▶ [Work request]: In the records below, take the line containing "They can include" and every line following it, and write them out exactly.

[Data extracts]

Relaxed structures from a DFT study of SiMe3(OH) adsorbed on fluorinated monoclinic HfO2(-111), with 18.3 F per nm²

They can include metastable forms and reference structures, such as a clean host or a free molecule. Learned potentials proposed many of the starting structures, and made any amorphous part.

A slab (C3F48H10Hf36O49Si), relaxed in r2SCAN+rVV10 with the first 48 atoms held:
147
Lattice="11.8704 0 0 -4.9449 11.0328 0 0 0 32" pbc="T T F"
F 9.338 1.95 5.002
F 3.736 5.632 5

[/Data extracts]

▶ [Response for this exercise]:
They can include metastable forms and reference structures, such as a clean host or a free molecule. Learned potentials proposed many of the starting structures, and made any amorphous part.

A slab (C3F48H10Hf36O49Si), relaxed in r2SCAN+rVV10 with the first 48 atoms held:
147
Lattice="11.8704 0 0 -4.9449 11.0328 0 0 0 32" pbc="T T F"
F 9.338 1.95 5.002
F 3.736 5.632 5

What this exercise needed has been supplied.